**ASSIGNMENT**:
The expected answer holds every line from the first line of the data below through the line containing "cubic BaSnO$_3$ (100)", exactly as written, and no other line.

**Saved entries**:
____

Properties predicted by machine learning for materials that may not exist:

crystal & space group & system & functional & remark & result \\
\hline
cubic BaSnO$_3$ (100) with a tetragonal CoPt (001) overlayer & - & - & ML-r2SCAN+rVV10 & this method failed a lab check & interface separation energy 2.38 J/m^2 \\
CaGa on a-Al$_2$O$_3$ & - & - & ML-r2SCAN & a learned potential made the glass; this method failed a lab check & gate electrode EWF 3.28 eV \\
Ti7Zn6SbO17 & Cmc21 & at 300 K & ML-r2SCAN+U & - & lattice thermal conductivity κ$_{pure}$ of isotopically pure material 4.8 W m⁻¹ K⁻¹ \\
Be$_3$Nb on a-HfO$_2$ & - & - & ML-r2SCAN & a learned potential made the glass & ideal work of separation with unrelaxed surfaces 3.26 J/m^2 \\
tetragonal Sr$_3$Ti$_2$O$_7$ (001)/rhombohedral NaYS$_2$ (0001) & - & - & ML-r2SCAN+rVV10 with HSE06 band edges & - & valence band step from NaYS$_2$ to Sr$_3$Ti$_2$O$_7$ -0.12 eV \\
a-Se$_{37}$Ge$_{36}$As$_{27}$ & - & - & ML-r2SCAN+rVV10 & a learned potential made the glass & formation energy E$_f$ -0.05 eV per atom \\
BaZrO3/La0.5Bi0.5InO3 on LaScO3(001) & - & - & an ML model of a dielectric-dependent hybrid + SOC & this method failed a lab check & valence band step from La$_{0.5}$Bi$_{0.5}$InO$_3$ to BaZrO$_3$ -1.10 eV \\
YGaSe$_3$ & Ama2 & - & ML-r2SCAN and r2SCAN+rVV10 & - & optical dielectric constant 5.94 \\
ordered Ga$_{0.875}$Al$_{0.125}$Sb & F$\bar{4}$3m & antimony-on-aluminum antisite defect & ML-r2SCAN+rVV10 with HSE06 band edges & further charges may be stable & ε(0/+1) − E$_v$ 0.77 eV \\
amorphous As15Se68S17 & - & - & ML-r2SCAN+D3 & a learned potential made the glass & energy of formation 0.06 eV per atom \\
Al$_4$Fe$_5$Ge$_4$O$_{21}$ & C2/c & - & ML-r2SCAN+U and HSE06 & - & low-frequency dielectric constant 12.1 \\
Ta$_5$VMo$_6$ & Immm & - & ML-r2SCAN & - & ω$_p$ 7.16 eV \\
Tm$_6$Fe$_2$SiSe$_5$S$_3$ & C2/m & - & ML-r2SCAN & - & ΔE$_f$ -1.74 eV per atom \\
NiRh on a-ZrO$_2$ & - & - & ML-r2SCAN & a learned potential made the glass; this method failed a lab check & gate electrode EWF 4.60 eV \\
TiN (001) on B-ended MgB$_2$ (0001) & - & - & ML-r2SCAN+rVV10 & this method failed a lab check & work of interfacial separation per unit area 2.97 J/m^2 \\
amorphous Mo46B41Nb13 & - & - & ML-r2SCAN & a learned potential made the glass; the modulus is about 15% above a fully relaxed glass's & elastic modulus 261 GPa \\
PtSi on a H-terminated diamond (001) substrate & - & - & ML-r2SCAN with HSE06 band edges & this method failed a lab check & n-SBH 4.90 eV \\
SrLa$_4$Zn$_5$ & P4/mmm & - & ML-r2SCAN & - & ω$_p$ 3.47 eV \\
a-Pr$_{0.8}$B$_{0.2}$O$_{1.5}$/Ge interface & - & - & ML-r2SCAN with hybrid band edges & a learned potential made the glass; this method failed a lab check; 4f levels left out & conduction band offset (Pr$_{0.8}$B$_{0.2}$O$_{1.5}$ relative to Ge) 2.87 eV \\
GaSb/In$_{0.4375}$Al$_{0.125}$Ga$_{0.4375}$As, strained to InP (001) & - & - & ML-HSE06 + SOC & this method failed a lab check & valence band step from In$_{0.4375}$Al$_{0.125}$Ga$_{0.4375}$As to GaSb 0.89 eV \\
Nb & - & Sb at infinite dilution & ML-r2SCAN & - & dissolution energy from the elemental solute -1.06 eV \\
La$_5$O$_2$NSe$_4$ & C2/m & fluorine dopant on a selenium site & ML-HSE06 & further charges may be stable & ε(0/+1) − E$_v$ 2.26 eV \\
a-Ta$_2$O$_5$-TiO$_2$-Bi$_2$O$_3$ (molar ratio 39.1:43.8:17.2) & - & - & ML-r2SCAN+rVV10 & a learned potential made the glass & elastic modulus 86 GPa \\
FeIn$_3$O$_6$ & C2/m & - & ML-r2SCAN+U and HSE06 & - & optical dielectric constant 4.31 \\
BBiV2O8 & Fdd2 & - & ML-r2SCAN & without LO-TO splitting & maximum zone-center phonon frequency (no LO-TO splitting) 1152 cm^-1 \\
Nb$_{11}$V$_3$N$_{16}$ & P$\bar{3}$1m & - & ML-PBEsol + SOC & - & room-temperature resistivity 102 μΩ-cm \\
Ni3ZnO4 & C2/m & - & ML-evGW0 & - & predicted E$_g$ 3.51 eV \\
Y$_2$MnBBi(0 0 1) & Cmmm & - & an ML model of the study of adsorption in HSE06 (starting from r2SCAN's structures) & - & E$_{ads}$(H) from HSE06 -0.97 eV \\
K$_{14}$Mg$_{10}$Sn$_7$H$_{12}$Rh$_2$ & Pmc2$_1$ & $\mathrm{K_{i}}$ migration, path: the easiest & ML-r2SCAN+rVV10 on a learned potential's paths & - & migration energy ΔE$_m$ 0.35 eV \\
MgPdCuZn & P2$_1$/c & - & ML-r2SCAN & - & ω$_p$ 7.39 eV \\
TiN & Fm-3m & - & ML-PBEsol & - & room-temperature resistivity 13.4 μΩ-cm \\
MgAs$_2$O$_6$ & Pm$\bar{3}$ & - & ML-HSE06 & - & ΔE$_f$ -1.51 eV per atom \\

____

**WRITTEN ANSWER**:
Properties predicted by machine learning for materials that may not exist:

crystal & space group & system & functional & remark & result \\
\hline
cubic BaSnO$_3$ (100) with a tetragonal CoPt (001) overlayer & - & - & ML-r2SCAN+rVV10 & this method failed a lab check & interface separation energy 2.38 J/m^2 \\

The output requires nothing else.